ACTION ITEM:
Return all of the records below verbatim.

Items from a dataset:
------------------------------------------------------------

First-principles data

tetragonal Co13 La6 Sn1 (space group I4/mcm), (103) facet, outermost layer Co, subsurface La and 3 Co; DFT (r2SCAN); workfunction: 3.25 eV
beta1-trinickel silicide, (110) facet, outermost layer a half layer of Ni, subsurface NiSi; DFT (r2SCAN); workfunction: 4.29 eV
rhombohedral Sb16 Te3 (space group R-3m), (0001) facet, outermost layer Te, subsurface Sb; r2SCAN+rVV10; workfunction: 4.40 eV
tetragonal Co1 Ga8 Tb2 (space group P4/mmm), (001) facet, outermost layer TbGa, subsurface 2 Ga; DFT (r2SCAN); workfunction: 3.08 eV
Zr4CN (space group I41md), (101) surface, ending in half a plane of N over Zr and Zr2C; DFT (r2SCAN); workfunction: 3.93 eV
HfSiS (space group P4/nmm), (001) surface, ending in S over Hf; DFT (r2SCAN); workfunction: 4.69 eV
2-manganese tetraphosphide, (010) facet, outermost layer P, subsurface P and Mn; DFT (r2SCAN); workfunction: 5.35 eV
hexagonal O1 Pb3 Zr5 (space group P6_3/mcm), (10-10) facet, outermost layer Pb, subsurface Zr; DFT (r2SCAN); workfunction: 4.11 eV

------------------------------------------------------------

EXPECTED OUTPUT:
First-principles data

tetragonal Co13 La6 Sn1 (space group I4/mcm), (103) facet, outermost layer Co, subsurface La and 3 Co; DFT (r2SCAN); workfunction: 3.25 eV
beta1-trinickel silicide, (110) facet, outermost layer a half layer of Ni, subsurface NiSi; DFT (r2SCAN); workfunction: 4.29 eV
rhombohedral Sb16 Te3 (space group R-3m), (0001) facet, outermost layer Te, subsurface Sb; r2SCAN+rVV10; workfunction: 4.40 eV
tetragonal Co1 Ga8 Tb2 (space group P4/mmm), (001) facet, outermost layer TbGa, subsurface 2 Ga; DFT (r2SCAN); workfunction: 3.08 eV
Zr4CN (space group I41md), (101) surface, ending in half a plane of N over Zr and Zr2C; DFT (r2SCAN); workfunction: 3.93 eV
HfSiS (space group P4/nmm), (001) surface, ending in S over Hf; DFT (r2SCAN); workfunction: 4.69 eV
2-manganese tetraphosphide, (010) facet, outermost layer P, subsurface P and Mn; DFT (r2SCAN); workfunction: 5.35 eV
hexagonal O1 Pb3 Zr5 (space group P6_3/mcm), (10-10) facet, outermost layer Pb, subsurface Zr; DFT (r2SCAN); workfunction: 4.11 eV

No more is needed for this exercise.